* [Assignment] Only one stretch of the data below should be repeated: the lines from the line containing "ML-r²SCAN | -1.31 |" through the line containing "- Ba$_3$AgZn$_3$ (space", inclusive, exactly as they are.

* [Supplied data]
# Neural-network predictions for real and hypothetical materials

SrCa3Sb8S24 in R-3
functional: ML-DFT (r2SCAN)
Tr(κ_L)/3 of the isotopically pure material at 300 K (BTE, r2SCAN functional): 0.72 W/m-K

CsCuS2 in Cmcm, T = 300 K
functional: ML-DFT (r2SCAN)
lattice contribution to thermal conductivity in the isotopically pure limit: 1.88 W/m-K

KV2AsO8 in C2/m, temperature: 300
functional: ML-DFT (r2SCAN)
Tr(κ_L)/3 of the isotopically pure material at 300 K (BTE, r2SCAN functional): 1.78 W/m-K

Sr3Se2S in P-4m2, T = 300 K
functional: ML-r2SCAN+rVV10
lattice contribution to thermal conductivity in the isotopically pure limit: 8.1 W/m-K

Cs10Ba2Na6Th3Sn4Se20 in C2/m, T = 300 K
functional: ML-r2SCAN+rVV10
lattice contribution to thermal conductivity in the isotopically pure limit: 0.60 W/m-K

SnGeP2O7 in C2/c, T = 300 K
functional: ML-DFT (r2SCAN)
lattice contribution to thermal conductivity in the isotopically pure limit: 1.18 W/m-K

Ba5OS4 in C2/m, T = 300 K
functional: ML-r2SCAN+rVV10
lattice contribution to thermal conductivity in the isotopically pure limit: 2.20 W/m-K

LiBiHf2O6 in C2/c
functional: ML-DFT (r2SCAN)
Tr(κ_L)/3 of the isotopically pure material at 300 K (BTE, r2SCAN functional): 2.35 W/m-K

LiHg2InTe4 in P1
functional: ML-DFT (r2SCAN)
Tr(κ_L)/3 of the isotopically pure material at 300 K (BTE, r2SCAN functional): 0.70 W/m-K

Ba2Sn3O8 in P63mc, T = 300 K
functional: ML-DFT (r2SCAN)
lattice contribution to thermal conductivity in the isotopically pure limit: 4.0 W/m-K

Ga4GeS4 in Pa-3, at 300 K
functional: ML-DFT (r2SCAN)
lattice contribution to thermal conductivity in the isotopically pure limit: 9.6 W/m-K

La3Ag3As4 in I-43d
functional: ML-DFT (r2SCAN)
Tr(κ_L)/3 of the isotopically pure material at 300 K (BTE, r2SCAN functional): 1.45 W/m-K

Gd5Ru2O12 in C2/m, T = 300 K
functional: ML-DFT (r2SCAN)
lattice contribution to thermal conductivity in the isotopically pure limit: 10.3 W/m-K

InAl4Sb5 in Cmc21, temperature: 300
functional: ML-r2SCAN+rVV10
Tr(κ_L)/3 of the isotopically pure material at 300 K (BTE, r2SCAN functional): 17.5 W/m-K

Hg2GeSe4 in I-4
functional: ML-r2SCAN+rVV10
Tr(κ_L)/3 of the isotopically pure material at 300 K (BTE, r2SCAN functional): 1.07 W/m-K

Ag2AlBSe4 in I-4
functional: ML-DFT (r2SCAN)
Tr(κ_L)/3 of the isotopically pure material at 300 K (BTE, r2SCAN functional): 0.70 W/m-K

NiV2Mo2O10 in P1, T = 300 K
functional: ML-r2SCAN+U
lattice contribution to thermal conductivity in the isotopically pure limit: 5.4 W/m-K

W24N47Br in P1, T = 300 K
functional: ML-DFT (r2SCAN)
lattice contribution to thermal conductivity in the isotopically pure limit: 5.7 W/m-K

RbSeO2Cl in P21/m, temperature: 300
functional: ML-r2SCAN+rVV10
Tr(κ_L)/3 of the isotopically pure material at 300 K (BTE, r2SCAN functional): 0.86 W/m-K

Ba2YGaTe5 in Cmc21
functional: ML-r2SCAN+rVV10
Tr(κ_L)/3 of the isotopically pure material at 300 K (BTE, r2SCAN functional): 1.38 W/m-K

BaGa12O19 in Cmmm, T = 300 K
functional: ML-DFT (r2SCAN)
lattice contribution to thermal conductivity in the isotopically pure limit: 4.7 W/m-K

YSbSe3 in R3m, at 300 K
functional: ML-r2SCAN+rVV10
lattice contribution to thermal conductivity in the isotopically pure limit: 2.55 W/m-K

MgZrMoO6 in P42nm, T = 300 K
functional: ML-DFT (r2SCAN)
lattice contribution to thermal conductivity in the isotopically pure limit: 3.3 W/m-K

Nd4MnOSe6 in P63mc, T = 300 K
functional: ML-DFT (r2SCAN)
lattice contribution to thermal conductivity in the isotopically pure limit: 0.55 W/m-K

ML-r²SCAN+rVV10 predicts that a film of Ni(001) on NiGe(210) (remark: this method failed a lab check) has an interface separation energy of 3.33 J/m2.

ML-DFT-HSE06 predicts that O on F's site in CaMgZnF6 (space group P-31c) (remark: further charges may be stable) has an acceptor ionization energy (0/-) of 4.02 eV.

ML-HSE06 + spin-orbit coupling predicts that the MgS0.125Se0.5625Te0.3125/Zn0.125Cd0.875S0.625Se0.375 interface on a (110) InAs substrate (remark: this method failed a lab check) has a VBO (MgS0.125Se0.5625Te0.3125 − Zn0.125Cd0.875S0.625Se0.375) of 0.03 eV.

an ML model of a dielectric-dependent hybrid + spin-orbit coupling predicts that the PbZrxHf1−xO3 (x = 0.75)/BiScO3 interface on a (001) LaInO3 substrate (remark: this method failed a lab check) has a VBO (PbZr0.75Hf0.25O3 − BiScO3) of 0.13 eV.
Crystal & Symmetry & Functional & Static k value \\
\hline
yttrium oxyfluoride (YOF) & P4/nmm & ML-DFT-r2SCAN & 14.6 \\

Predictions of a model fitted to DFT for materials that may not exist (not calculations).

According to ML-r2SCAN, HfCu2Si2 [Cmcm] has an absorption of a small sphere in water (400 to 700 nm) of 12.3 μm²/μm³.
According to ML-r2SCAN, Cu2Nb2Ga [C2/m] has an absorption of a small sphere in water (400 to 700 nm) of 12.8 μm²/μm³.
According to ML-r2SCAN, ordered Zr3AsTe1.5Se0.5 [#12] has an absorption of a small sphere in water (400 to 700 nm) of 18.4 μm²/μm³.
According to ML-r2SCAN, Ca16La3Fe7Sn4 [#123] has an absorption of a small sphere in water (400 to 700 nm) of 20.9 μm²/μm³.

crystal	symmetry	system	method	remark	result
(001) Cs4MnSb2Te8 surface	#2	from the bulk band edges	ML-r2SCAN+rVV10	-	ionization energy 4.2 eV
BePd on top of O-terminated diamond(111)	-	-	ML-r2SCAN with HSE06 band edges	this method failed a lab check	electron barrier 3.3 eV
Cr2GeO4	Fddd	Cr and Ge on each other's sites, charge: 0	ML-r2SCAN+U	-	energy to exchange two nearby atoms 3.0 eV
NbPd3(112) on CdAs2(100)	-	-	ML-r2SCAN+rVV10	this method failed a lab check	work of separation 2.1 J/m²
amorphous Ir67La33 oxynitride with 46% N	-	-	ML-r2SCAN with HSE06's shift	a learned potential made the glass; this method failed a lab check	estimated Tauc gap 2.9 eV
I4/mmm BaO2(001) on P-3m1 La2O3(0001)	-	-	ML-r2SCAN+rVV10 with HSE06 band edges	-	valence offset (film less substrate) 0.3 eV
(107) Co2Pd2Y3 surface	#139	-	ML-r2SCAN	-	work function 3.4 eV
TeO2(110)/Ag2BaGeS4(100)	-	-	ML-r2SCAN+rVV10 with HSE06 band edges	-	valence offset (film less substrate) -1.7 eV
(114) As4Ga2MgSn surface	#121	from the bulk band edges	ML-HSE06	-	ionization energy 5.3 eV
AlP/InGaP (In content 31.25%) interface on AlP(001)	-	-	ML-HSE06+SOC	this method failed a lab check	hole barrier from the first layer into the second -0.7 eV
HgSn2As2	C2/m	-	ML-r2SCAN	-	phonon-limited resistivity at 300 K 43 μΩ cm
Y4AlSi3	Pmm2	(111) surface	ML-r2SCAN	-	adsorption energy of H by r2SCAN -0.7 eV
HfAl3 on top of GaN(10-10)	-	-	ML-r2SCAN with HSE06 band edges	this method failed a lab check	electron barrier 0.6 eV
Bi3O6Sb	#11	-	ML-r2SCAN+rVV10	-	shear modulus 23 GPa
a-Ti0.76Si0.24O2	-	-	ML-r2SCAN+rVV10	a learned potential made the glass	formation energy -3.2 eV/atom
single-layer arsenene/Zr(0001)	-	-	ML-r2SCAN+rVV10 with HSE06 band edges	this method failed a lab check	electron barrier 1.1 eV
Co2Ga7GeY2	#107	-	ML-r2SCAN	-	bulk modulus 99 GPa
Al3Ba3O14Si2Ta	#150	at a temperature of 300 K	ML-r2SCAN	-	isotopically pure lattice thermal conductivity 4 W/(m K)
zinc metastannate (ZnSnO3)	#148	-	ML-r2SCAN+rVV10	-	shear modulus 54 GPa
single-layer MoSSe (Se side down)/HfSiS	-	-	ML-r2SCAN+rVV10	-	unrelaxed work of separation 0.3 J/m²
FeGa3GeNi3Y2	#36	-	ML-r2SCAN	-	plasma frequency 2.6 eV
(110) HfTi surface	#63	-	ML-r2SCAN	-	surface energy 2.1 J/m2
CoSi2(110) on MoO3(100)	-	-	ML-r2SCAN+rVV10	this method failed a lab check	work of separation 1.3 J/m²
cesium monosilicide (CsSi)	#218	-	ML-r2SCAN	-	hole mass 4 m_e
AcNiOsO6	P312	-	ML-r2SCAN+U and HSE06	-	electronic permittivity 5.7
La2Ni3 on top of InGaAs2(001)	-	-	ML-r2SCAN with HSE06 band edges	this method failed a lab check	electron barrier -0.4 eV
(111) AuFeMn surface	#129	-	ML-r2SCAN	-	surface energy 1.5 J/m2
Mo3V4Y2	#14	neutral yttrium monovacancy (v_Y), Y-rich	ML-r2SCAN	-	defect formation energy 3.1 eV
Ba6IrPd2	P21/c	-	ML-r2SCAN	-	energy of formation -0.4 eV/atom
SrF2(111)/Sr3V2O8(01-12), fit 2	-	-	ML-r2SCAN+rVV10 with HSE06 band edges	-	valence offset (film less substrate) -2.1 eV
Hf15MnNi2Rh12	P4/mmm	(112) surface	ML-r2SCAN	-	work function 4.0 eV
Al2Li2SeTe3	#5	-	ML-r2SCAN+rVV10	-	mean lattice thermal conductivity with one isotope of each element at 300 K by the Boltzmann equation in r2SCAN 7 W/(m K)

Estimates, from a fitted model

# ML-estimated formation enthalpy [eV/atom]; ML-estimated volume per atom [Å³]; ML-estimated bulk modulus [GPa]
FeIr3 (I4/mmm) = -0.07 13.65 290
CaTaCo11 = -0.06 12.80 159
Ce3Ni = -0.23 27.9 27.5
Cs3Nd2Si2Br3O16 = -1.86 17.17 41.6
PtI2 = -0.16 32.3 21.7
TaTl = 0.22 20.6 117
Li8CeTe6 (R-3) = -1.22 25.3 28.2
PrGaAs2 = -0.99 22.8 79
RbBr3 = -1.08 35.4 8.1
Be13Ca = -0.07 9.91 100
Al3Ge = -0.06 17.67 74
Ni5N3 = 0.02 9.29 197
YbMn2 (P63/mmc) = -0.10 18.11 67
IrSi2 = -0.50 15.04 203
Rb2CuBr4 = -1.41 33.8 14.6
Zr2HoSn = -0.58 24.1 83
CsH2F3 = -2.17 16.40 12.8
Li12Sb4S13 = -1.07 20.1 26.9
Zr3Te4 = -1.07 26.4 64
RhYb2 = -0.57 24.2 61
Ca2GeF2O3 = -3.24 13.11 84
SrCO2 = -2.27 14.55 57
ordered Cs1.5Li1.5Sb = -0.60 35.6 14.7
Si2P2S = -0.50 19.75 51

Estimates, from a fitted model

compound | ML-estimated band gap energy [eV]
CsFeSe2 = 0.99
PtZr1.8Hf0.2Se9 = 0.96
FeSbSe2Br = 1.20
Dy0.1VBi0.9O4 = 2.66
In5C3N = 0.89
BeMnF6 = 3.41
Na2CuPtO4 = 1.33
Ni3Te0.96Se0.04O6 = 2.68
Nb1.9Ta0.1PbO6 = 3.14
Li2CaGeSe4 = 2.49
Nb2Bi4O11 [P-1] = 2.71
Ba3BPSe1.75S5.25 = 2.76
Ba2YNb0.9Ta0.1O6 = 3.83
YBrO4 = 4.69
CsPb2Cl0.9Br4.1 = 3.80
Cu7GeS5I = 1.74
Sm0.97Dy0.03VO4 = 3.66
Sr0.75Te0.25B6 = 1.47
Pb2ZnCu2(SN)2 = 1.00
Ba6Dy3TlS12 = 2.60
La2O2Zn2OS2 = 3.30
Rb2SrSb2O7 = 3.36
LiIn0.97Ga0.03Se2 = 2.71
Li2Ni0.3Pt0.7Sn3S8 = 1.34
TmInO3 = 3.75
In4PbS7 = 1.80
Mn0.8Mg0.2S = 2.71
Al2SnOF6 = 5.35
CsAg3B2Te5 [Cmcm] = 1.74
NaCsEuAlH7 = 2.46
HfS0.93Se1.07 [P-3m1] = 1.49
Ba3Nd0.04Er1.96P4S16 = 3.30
==
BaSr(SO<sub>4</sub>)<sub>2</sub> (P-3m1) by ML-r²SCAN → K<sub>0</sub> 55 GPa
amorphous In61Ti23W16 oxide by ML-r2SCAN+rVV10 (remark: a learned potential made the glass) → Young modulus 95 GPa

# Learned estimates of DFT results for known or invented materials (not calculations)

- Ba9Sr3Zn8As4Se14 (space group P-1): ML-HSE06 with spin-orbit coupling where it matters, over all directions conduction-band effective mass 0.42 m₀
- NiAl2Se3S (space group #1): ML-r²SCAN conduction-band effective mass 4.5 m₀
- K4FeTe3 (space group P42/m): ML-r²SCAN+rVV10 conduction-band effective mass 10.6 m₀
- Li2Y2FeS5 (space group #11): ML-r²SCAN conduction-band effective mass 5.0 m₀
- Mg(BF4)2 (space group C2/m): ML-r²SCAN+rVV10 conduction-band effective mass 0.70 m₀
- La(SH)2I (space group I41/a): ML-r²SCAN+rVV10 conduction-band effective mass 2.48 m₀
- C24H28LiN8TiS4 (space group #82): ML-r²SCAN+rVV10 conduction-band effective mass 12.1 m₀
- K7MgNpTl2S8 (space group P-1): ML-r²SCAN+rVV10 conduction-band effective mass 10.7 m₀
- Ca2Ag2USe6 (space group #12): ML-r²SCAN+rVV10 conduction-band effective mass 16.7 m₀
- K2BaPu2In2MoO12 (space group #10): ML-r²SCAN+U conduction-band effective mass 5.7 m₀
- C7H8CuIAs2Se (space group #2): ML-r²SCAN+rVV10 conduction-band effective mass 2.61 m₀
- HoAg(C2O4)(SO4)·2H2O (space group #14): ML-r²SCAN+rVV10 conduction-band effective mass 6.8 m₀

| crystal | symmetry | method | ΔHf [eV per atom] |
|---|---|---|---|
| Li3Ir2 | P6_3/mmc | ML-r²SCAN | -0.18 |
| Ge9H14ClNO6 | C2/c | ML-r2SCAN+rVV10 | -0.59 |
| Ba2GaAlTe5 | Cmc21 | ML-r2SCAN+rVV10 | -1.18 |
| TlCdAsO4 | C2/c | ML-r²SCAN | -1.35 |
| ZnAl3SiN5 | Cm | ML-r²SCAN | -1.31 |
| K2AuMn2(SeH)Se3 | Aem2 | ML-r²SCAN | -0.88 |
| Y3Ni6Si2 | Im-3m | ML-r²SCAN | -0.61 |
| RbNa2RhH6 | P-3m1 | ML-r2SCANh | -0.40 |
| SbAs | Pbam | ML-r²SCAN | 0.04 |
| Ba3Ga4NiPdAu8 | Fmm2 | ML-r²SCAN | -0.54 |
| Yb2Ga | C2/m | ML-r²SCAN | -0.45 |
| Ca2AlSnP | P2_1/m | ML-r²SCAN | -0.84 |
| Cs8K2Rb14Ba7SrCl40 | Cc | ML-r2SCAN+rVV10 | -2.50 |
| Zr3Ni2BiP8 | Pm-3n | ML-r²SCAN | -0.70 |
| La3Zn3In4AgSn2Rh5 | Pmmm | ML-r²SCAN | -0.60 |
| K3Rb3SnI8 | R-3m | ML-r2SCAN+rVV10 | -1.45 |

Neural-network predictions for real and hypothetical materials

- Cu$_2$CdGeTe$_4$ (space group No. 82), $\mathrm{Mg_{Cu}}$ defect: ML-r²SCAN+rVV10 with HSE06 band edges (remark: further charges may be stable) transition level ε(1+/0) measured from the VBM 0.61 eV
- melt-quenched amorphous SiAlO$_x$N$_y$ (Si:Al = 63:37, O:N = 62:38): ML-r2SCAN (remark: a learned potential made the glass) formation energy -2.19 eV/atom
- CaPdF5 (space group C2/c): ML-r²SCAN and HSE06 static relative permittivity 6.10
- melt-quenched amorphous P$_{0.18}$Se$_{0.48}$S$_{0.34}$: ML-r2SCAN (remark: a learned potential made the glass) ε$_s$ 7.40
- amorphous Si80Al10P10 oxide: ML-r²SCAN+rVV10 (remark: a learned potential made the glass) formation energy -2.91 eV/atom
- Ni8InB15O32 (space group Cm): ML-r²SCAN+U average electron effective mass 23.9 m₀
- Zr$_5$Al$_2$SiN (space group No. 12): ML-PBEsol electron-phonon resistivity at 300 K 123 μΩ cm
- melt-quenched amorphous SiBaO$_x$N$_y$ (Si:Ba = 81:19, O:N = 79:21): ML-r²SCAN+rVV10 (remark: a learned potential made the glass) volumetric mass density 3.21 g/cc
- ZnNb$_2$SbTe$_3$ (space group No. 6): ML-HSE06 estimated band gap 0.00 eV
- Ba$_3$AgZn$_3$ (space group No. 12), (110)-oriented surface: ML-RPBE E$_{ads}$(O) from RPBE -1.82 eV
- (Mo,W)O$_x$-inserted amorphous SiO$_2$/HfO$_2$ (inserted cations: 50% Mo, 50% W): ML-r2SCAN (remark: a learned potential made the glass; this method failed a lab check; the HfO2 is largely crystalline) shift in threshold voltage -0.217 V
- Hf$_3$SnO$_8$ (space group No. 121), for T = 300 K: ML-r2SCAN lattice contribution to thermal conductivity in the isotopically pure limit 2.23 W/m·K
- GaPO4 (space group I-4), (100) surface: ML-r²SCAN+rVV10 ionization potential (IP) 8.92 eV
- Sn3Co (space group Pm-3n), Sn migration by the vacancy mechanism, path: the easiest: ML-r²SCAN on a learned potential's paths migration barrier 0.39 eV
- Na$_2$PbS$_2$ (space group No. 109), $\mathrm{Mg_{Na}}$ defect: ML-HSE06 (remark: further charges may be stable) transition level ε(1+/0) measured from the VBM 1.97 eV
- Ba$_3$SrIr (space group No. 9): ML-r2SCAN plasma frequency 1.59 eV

* [Reply]
| ZnAl3SiN5 | Cm | ML-r²SCAN | -1.31 |
| K2AuMn2(SeH)Se3 | Aem2 | ML-r²SCAN | -0.88 |
| Y3Ni6Si2 | Im-3m | ML-r²SCAN | -0.61 |
| RbNa2RhH6 | P-3m1 | ML-r2SCANh | -0.40 |
| SbAs | Pbam | ML-r²SCAN | 0.04 |
| Ba3Ga4NiPdAu8 | Fmm2 | ML-r²SCAN | -0.54 |
| Yb2Ga | C2/m | ML-r²SCAN | -0.45 |
| Ca2AlSnP | P2_1/m | ML-r²SCAN | -0.84 |
| Cs8K2Rb14Ba7SrCl40 | Cc | ML-r2SCAN+rVV10 | -2.50 |
| Zr3Ni2BiP8 | Pm-3n | ML-r²SCAN | -0.70 |
| La3Zn3In4AgSn2Rh5 | Pmmm | ML-r²SCAN | -0.60 |
| K3Rb3SnI8 | R-3m | ML-r2SCAN+rVV10 | -1.45 |

Neural-network predictions for real and hypothetical materials

- Cu$_2$CdGeTe$_4$ (space group No. 82), $\mathrm{Mg_{Cu}}$ defect: ML-r²SCAN+rVV10 with HSE06 band edges (remark: further charges may be stable) transition level ε(1+/0) measured from the VBM 0.61 eV
- melt-quenched amorphous SiAlO$_x$N$_y$ (Si:Al = 63:37, O:N = 62:38): ML-r2SCAN (remark: a learned potential made the glass) formation energy -2.19 eV/atom
- CaPdF5 (space group C2/c): ML-r²SCAN and HSE06 static relative permittivity 6.10
- melt-quenched amorphous P$_{0.18}$Se$_{0.48}$S$_{0.34}$: ML-r2SCAN (remark: a learned potential made the glass) ε$_s$ 7.40
- amorphous Si80Al10P10 oxide: ML-r²SCAN+rVV10 (remark: a learned potential made the glass) formation energy -2.91 eV/atom
- Ni8InB15O32 (space group Cm): ML-r²SCAN+U average electron effective mass 23.9 m₀
- Zr$_5$Al$_2$SiN (space group No. 12): ML-PBEsol electron-phonon resistivity at 300 K 123 μΩ cm
- melt-quenched amorphous SiBaO$_x$N$_y$ (Si:Ba = 81:19, O:N = 79:21): ML-r²SCAN+rVV10 (remark: a learned potential made the glass) volumetric mass density 3.21 g/cc
- ZnNb$_2$SbTe$_3$ (space group No. 6): ML-HSE06 estimated band gap 0.00 eV
- Ba$_3$AgZn$_3$ (space group No. 12), (110)-oriented surface: ML-RPBE E$_{ads}$(O) from RPBE -1.82 eV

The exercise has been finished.